WHAT YOU SHOULD DO:
Each line of the data below from the one holding "V -11.831 0.043 24.82" to the one holding "V -7.732 0.369 28.875", inclusive, is to be reproduced exactly; no other line belongs in the answer.

--- DATASET EXCERPTS ---

Si -9.075 -0.509 7.708
Si -2.977 -0.509 7.708
Si -11.414 0.235 7.72
Si -5.316 0.235 7.72
Ni -7.481 1.145 7.731
Ni -1.384 1.145 7.731
Ni -6.854 -1.359 7.981
Ni -2.573 4.868 7.981
Si -11.106 -2.794 8.11
Si -5.008 -2.794 8.11
Ni -8.95 -2.517 8.848
Ni -4.67 3.71 8.848
Ni -9.808 1.225 9.168
Ni -3.71 1.226 9.168
Si -7.549 1.576 9.912
Si -1.451 1.576 9.912
Ni -11.955 0.023 10.08
Ni -5.857 0.023 10.08
Si -7.253 -1.756 10.227
Si -2.973 4.47 10.227
Si -9.698 -0.771 10.262
Si -3.6 -0.771 10.262
Ni -11.099 -2.508 10.478
Ni -5.002 -2.508 10.478
Si -9.395 -4.035 10.625
Si -5.114 2.192 10.625
Ni -7.161 -3.737 11.398
Ni -2.88 2.489 11.398
Ni -8.01 0.007 11.632
Ni -1.912 0.007 11.632
Si -10.043 -5.916 12.36
Si -5.763 0.31 12.36
Ni -10.151 -1.217 12.571
Ni -4.054 -1.217 12.571
Si -5.462 -2.981 12.714
Si -1.182 3.246 12.714
Si -7.903 -1.977 12.774
Si -3.622 4.249 12.774
Ni -9.312 -3.74 12.917
Ni -5.031 2.486 12.917
Si -9.42 0.959 13.128
Si -3.322 0.959 13.128
Ni -7.157 1.278 13.83
Ni -1.071 1.25 13.865
Ni -6.178 -1.214 14.081
Ni -1.919 4.994 14.148
Si -3.934 -0.902 14.845
Si -10.061 -0.954 14.887
Ni -8.346 -2.47 15.049
Ni -4.038 3.79 15.081
Si -9.719 -4.285 15.224
Si -6.089 -3.19 15.232
Si -5.467 2.053 15.226
Si -1.808 2.988 15.286
Ni -3.21 1.206 15.427
Ni -9.29 1.26 15.389
Si -7.606 -0.27 15.508
Si -1.459 -0.277 15.738
Ni -5.373 0.065 16.326
Ni -4.42 -2.394 16.549
Ni -11.418 -0.062 16.473
Ni -10.496 -2.501 16.667
Si -8.252 -1.933 17.303
Si -3.906 4.005 17.369
Ni -6.507 -3.474 17.453
Ni -2.205 2.424 17.523
Si -10.491 -4.566 17.625
Ni -7.626 0.247 17.683
Si -3.637 0.595 17.729
Si -9.805 1.161 17.679
Si -6.105 1.878 17.8
Si -5.954 -1.356 18.111
Ni -1.392 -0.13 18.111
Ni -9.834 -0.85 18.539
Si -1.521 4.392 18.475
Ni -9.08 -3.362 18.794
Ni -3.729 -1.5 18.753
Ni -4.242 2.402 18.916
N -1.579 4.258 20.31
N -9.823 0.111 20.359
N -1.597 0.198 20.36
N -9.9 -3.958 20.477
N -3.793 -1.832 20.617
N -7.685 2.284 20.568
V -7.753 -4.085 20.749
N -7.814 -1.901 20.712
V -5.734 -1.662 20.692
V -11.771 0.122 20.679
V -7.885 0.2 20.67
N -5.732 0.22 20.662
V -3.584 0.262 20.693
V -1.57 2.107 20.673
N -3.636 2.339 20.671
V -3.671 4.504 20.697
V -9.888 -1.929 20.761
V -5.827 2.076 20.784
V -9.734 0.201 22.544
V -1.658 0.324 22.507
V -1.439 4.415 22.452
V -10.036 -3.944 22.567
V -7.902 -1.713 22.623
N -11.808 0.213 22.64
V -7.681 2.287 22.622
V -3.519 2.404 22.627
N -3.53 4.456 22.632
N -7.927 -3.954 22.669
N -9.849 -1.884 22.716
N -5.848 -1.93 22.739
V -3.818 -1.759 22.69
V -5.645 0.094 22.693
N -7.702 0.26 22.68
N -3.667 0.29 22.675
N -5.623 2.287 22.7
N -1.584 2.362 22.67
N -1.658 0.209 24.649
N -1.514 4.3 24.622
N -9.942 -4.022 24.664
N -7.863 -1.918 24.711
N -3.778 -1.898 24.709
N -5.748 0.108 24.718
N -9.806 0.166 24.659
V -3.737 0.154 24.727
N -7.675 2.199 24.705
N -3.639 2.286 24.702
V -3.535 4.356 24.744
V -7.915 -4.018 24.779
V -5.887 -2.053 24.821
V -9.899 -2.01 24.796
V -11.831 0.043 24.82
V -7.799 0.117 24.778
V -5.641 2.116 24.801
V -1.631 2.223 24.8
N -9.984 -5.856 26.734
V -9.913 -3.78 26.734
N -7.88 -3.78 26.734
N -9.841 -1.705 26.734
V -7.808 -1.705 26.734
N -5.776 -1.705 26.734
V -3.743 -1.705 26.734
V -9.769 0.371 26.734
N -7.736 0.371 26.734
V -5.704 0.371 26.734
N -3.671 0.371 26.734
V -1.639 0.371 26.734
V -7.664 2.446 26.734
N -5.632 2.446 26.734
V -3.599 2.446 26.734
N -1.567 2.446 26.734
N -3.527 4.522 26.734
V -1.495 4.522 26.734
N -9.908 -3.781 28.766
N -7.803 -1.706 28.766
N -3.738 -1.706 28.766
N -9.764 0.369 28.766
N -5.699 0.369 28.766
N -1.634 0.369 28.766
N -7.66 2.445 28.766
N -3.595 2.445 28.766
N -1.49 4.52 28.766
V -9.98 -5.857 28.875
V -7.876 -3.782 28.875
V -9.837 -1.706 28.875
V -5.772 -1.706 28.875
V -7.732 0.369 28.875
V -3.667 0.369 28.875
V -5.628 2.445 28.875
V -1.563 2.445 28.875
V -3.524 4.52 28.875
V -9.914 -3.785 30.676
V -7.81 -1.709 30.676
V -3.745 -1.709 30.676
V -9.77 0.366 30.676
V -5.705 0.366 30.676
V -1.64 0.366 30.676
V -7.666 2.442 30.676
V -3.601 2.442 30.676
V -1.497 4.517 30.676
N -9.982 -5.857 30.92
N -7.878 -3.781 30.92
N -9.838 -1.706 30.92
N -5.773 -1.706 30.92
N -7.734 0.369 30.92
N -3.669 0.369 30.92
N -5.63 2.445 30.92
N -1.565 2.445 30.92
N -3.525 4.52 30.92

The strained slab of Fm-3m VN(100) alone (54 N and 54 V atoms), relaxed in r2SCAN+rVV10:
108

---

PROBLEM SOLUTION:
V -11.831 0.043 24.82
V -7.799 0.117 24.778
V -5.641 2.116 24.801
V -1.631 2.223 24.8
N -9.984 -5.856 26.734
V -9.913 -3.78 26.734
N -7.88 -3.78 26.734
N -9.841 -1.705 26.734
V -7.808 -1.705 26.734
N -5.776 -1.705 26.734
V -3.743 -1.705 26.734
V -9.769 0.371 26.734
N -7.736 0.371 26.734
V -5.704 0.371 26.734
N -3.671 0.371 26.734
V -1.639 0.371 26.734
V -7.664 2.446 26.734
N -5.632 2.446 26.734
V -3.599 2.446 26.734
N -1.567 2.446 26.734
N -3.527 4.522 26.734
V -1.495 4.522 26.734
N -9.908 -3.781 28.766
N -7.803 -1.706 28.766
N -3.738 -1.706 28.766
N -9.764 0.369 28.766
N -5.699 0.369 28.766
N -1.634 0.369 28.766
N -7.66 2.445 28.766
N -3.595 2.445 28.766
N -1.49 4.52 28.766
V -9.98 -5.857 28.875
V -7.876 -3.782 28.875
V -9.837 -1.706 28.875
V -5.772 -1.706 28.875
V -7.732 0.369 28.875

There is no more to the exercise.